> [Instructions to follow]: Pull every "spin" line out of the data below.
(Data for the task begins)
DFT results

## rhombohedral Li3CaMnN3 (space group No. 148)
r2SCAN results
largest sphere-integrated spin magnetisation: 1.62 μB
DFT results

compound & system & method & remark & E$_{c}$ − ε(1−/1+) [eV] \\
\hline
amorphous InGaZnO$_{4}$ (quenching rate = 270 K/ps) with one O atom replaced by N & O site originally coordinated by two Zn (2.00, 2.00 Å), one In (2.09 Å) and one Ga (2.26 Å) & HSE06 (relaxed in HSE06) & a learned potential made the glass; not checked against measurements, and a related check on crystals missed; the RPA puts such levels lower in energy; one site in one model; includes a lasting rearrangement of the glass & 0.45 \\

We ran r2SCAN meta-GGA on the (10-10) surface of Ti2WO6 [P-31m] (ending in TiO2 over WO2) and found that its site-projected magnetic moment of the outermost Ti atoms is 0.61 Bohr magnetons and its site-projected magnetic moment of the outermost W atoms is 0.30 Bohr magnetons.

When a hydrogen interstitial defect in MoTeO6 [R-3] is calculated with r2SCAN with HSE06 band edges, the (1+/1−) level relative to the valence band maximum is 2.73 eV and the (1+/1−) level's depth below the conduction band minimum is 0.14 eV.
DFT results

At the DFT (PBE) level, the neutral Vac(C) defect in α-tungsten carbide (under -3% of biaxial strain in the (0001) plane, 36-atom cell) (remark: doubtful) shows an average DOS within approximately ±0.4 eV of the Fermi level of 0.195 states/eV per atom.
| formula | symmetry | system | functional | surface energy γ [J/m2] |
|---|---|---|---|---|
| Al₂BiP (aluminum bismuth phosphide) | I4̄2d | (110) slab | r2SCAN+rVV10 | 0.8 |
| Ba₅Bi₂O₂ (barium bismuth oxide) | P4/mmm | (102) slab | r2SCAN+rVV10 | 0.6 |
We ran r2SCAN on the (010) surface of CaRuO4 [Cmcm] and found that its vacuum work function is 6.42 eV.
When a (021) slab of Ni3Hf [Pmmn] (no spin) is calculated with r2SCAN+rVV10, the vacuum work function is 4.40 eV.
We ran r2SCAN on the (211) surface of ScTaRu2 [Fm-3m] and found that its vacuum work function is 3.58 eV.
We ran r2SCAN on the (010) surface of Zr3GeC [Cmcm] and found that its vacuum work function is 4.53 eV.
DFT results

At the r²SCAN ΔSCF level, a Ga atom (with a share of the trapped electrons; neighbours O at 1.94, 1.94 and 1.96 Å; nearest metal Zn at 2.44 Å; 1.39 Å from the defect) at an O vacancy (charge 0; the missing O was bonded to 1 Ga and 2 Zn; nearest metals Ga at 1.4 Å, Zn at 1.8 Å, Zn at 1.9 Å, Ga at 2.9 Å and Ga at 3.0 Å) in amorphous InGaZnO4 (cooled at 3 K/ps) (remark: not checked against measurements; a learned potential made the glass) shows a gallium 2p core-level binding energy minus its mean value in the film without defects of -0.59 eV.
(Data for the task ends)
> [Written reply]:
largest sphere-integrated spin magnetisation: 1.62 μB
When a (021) slab of Ni3Hf [Pmmn] (no spin) is calculated with r2SCAN+rVV10, the vacuum work function is 4.40 eV.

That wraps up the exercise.